EXERCISE BRIEF: Copy the data below exactly.

*** RECORDS FOR THIS EXERCISE ***

## Mg2TeS (P2/m)
ML-r2SCAN+rVV10 results
estimated band gap E_g: 1.93 eV

## (110)-oriented Zr4CoNi surface (I422, no. 97)
ML-DFT-r2SCAN results
WF: 3.37 eV

## In0.4375Ga0.5625P/In0.5Al0.3125Ga0.1875P, (001) orientation, at the in-plane lattice constant of GaAs
ML-HSE06 + SOC results
remark: this method failed a lab check
conduction-band edge of In0.5Al0.3125Ga0.1875P above that of In0.4375Ga0.5625P: 0.06 eV

## LaV2O6(IO3) (Pbcm, no. 57), Mo_V defect
ML-DD-RSH-CAM results
remark: further charges may be stable
(+/0) level relative to the valence band maximum: 3.20 eV

## InAl2As3 (Cc, no. 9)
ML-DFT-r2SCAN results
Tr(κ_L)/3 of the isotopically pure material at room temperature (BTE, r2SCAN functional): 20.6 W m-1 K-1

## amorphous Ge39Ga6Se55
ML-r2SCAN+D3 results
remark: a learned potential made the glass
formation energy E_f: -0.21 eV atom⁻¹

## amorphous Ti72La19Nb9 oxide
ML-r2SCAN with HSE06's shift results
remark: a learned potential made the glass; this method failed a lab check
estimated band gap energy by the Tauc method: 4.17 eV

## LiSrAsS3 (P21/c, no. 14)
ML-DFT-r2SCAN results
estimated band gap E_g: 2.18 eV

# Neural-network predictions for possibly hypothetical materials (not simulated directly)

We ran ML-DFT-r2SCAN on VNi₄Pd₂W intermetallic [P-6m2] and found that its bulk elastic modulus is 232 GPa. We ran ML-DFT-r2SCAN on barium rhodium gold oxide (Ba₆RhAu₂O) [P2₁/c] and found that its bulk elastic modulus is 26.9 GPa.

Ba0.3Al0.3Zr0.25La0.15O1.475 glass by ML-r²SCAN with HSE06's shift (remark: a learned potential made the glass; this method failed a lab check) => predicted Tauc band gap 5.30 eV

Learned estimates of DFT results

When Cu(111) on NaTaO3(001) (orthorhombic perovskite structure) is calculated with ML-r²SCAN+rVV10 (remark: this method failed a lab check), the adhesion work (no more than twice the surface energy of the metal) is 0.82 J/m².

compound; space group; functional; width of hyperbolic range [eV]
Bi4NbSi5; #123; ML-r2SCAN meta-GGA; 0.000
AsSe2; #63; ML-r²SCAN+rVV10; 0.371
Ca4Au3; P-3m1; ML-r2SCAN meta-GGA; 0.000
In7Rb2; #164; ML-r2SCAN meta-GGA; 0.000
Ag3InAl16Y6Sr2; #6; ML-r2SCAN meta-GGA; 0.000
La4GeTe2S; #74; ML-r²SCAN+rVV10; 0.000
GaZn3Au2; #26; ML-r2SCAN meta-GGA; 0.000
AuRhYAs2; #129; ML-r2SCAN meta-GGA; 0.000
Ga2TiZr; #107; ML-r2SCAN meta-GGA; 0.000
Cu5Zn; #191; ML-r2SCAN meta-GGA; 0.000
Al3Cu4; #148; ML-r2SCAN meta-GGA; 0.000
GaRu3Sr2; #166; ML-r2SCAN meta-GGA; 0.000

*** End of RECORDS FOR THIS EXERCISE ***

COMPLETED TASK:
## Mg2TeS (P2/m)
ML-r2SCAN+rVV10 results
estimated band gap E_g: 1.93 eV

## (110)-oriented Zr4CoNi surface (I422, no. 97)
ML-DFT-r2SCAN results
WF: 3.37 eV

## In0.4375Ga0.5625P/In0.5Al0.3125Ga0.1875P, (001) orientation, at the in-plane lattice constant of GaAs
ML-HSE06 + SOC results
remark: this method failed a lab check
conduction-band edge of In0.5Al0.3125Ga0.1875P above that of In0.4375Ga0.5625P: 0.06 eV

## LaV2O6(IO3) (Pbcm, no. 57), Mo_V defect
ML-DD-RSH-CAM results
remark: further charges may be stable
(+/0) level relative to the valence band maximum: 3.20 eV

## InAl2As3 (Cc, no. 9)
ML-DFT-r2SCAN results
Tr(κ_L)/3 of the isotopically pure material at room temperature (BTE, r2SCAN functional): 20.6 W m-1 K-1

## amorphous Ge39Ga6Se55
ML-r2SCAN+D3 results
remark: a learned potential made the glass
formation energy E_f: -0.21 eV atom⁻¹

## amorphous Ti72La19Nb9 oxide
ML-r2SCAN with HSE06's shift results
remark: a learned potential made the glass; this method failed a lab check
estimated band gap energy by the Tauc method: 4.17 eV

## LiSrAsS3 (P21/c, no. 14)
ML-DFT-r2SCAN results
estimated band gap E_g: 2.18 eV

# Neural-network predictions for possibly hypothetical materials (not simulated directly)

We ran ML-DFT-r2SCAN on VNi₄Pd₂W intermetallic [P-6m2] and found that its bulk elastic modulus is 232 GPa. We ran ML-DFT-r2SCAN on barium rhodium gold oxide (Ba₆RhAu₂O) [P2₁/c] and found that its bulk elastic modulus is 26.9 GPa.

Ba0.3Al0.3Zr0.25La0.15O1.475 glass by ML-r²SCAN with HSE06's shift (remark: a learned potential made the glass; this method failed a lab check) => predicted Tauc band gap 5.30 eV

Learned estimates of DFT results

When Cu(111) on NaTaO3(001) (orthorhombic perovskite structure) is calculated with ML-r²SCAN+rVV10 (remark: this method failed a lab check), the adhesion work (no more than twice the surface energy of the metal) is 0.82 J/m².

compound; space group; functional; width of hyperbolic range [eV]
Bi4NbSi5; #123; ML-r2SCAN meta-GGA; 0.000
AsSe2; #63; ML-r²SCAN+rVV10; 0.371
Ca4Au3; P-3m1; ML-r2SCAN meta-GGA; 0.000
In7Rb2; #164; ML-r2SCAN meta-GGA; 0.000
Ag3InAl16Y6Sr2; #6; ML-r2SCAN meta-GGA; 0.000
La4GeTe2S; #74; ML-r²SCAN+rVV10; 0.000
GaZn3Au2; #26; ML-r2SCAN meta-GGA; 0.000
AuRhYAs2; #129; ML-r2SCAN meta-GGA; 0.000
Ga2TiZr; #107; ML-r2SCAN meta-GGA; 0.000
Cu5Zn; #191; ML-r2SCAN meta-GGA; 0.000
Al3Cu4; #148; ML-r2SCAN meta-GGA; 0.000
GaRu3Sr2; #166; ML-r2SCAN meta-GGA; 0.000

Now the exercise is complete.